[GOAL OF THE EXERCISE]
Write out exactly the lines below that run from the one containing "Q: What does r2SCAN give" through the one containing "Task: estimate the PBE result", both included, with no other lines.

┄┄┄┄┄┄┄┄┄┄┄┄┄┄┄┄┄┄┄┄

DFT results

Task: estimate the r2SCANh result for NbLiN2 (space group P21/m).
Answer: formation energy -1.12 eV per atom

Q: What does r2SCAN give for Rb2MgI4 (space group I4/mmm)?
A: The density is 3.78 g/cm³, the energy above competing phases is 36 meV/atom and the cohesive energy is 2.66 eV/atom.

Task: estimate the r2SCAN result for KRuF6 (potassium hexafluororuthenate(V)) (space group R-3).
Answer: density 3.65 g/cm³, energy above competing phases -165 meV/atom and cohesive energy 3.94 eV/atom

Task: estimate the PBE result for Y3CaH5 (space group P4/nmm) (spin polarization neglected).
Answer: density 3.50 g/cm³, cohesive energy 3.44 eV/atom and states at Fermi level 0.43 per eV per atom

Task: estimate the r2SCAN result for tetragonal gamma-lithium aluminate.
Answer: formation energy -2.96 eV per atom
In the lab, LiAlO2 (P41212) shows a formation enthalpy of -1188.7 kJ/mol (γ, 298.15 K, solution calorimetry).

Q: What does r2SCAN+rVV10 give for Al2CdGeAs4 (space group I-42m)?
A: The formation energy is -0.36 eV per atom.

Task: estimate the r2SCAN result for AcCdInO4 (space group P21/c).
Answer: formation energy -2.28 eV per atom

Task: estimate the a test of r2SCAN's magnetic order (no splitting calculated) result for FeMnSm2O6 (space group P21/c).
Answer: mean altermagnetic splitting in HSE06 0.000 eV

Task: estimate the r2SCAN+U result for MnO (space group P63/mmc).
Answer: density 4.64 g/cm³ and energy above competing phases 16 meV/atom
Experiment gives MnO (manganosite, Fm-3m) a density of 5.364 g/cm³.

Q: What does HSE06 give for HgRb2F4 (space group Amm2)?
A: The computed least direct gap is 4.44 eV.

Task: estimate the r2SCAN linear response result for LiMnAs (space group P4/nmm) (transition: Néel).
Answer: Curie-Weiss temperature by linear response -3090 K

Task: estimate the r2SCAN+rVV10 result for Rb3AsSe4 (space group I-43m).
Answer: formation energy -0.95 eV per atom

Task: estimate the PBEsol result for VIrGe in F-43m.
Answer: shear modulus (Hill average) 67.81 GPa, Young's modulus (Hill average) 183.3 GPa, elastic constant C11 270.8 GPa, elastic constant C12 172.7 GPa and elastic constant C44 84.26 GPa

┄┄┄┄┄┄┄┄┄┄┄┄┄┄┄┄┄┄┄┄

[SOLVED EXERCISE]
Q: What does r2SCAN give for Rb2MgI4 (space group I4/mmm)?
A: The density is 3.78 g/cm³, the energy above competing phases is 36 meV/atom and the cohesive energy is 2.66 eV/atom.

Task: estimate the r2SCAN result for KRuF6 (potassium hexafluororuthenate(V)) (space group R-3).
Answer: density 3.65 g/cm³, energy above competing phases -165 meV/atom and cohesive energy 3.94 eV/atom

Task: estimate the PBE result for Y3CaH5 (space group P4/nmm) (spin polarization neglected).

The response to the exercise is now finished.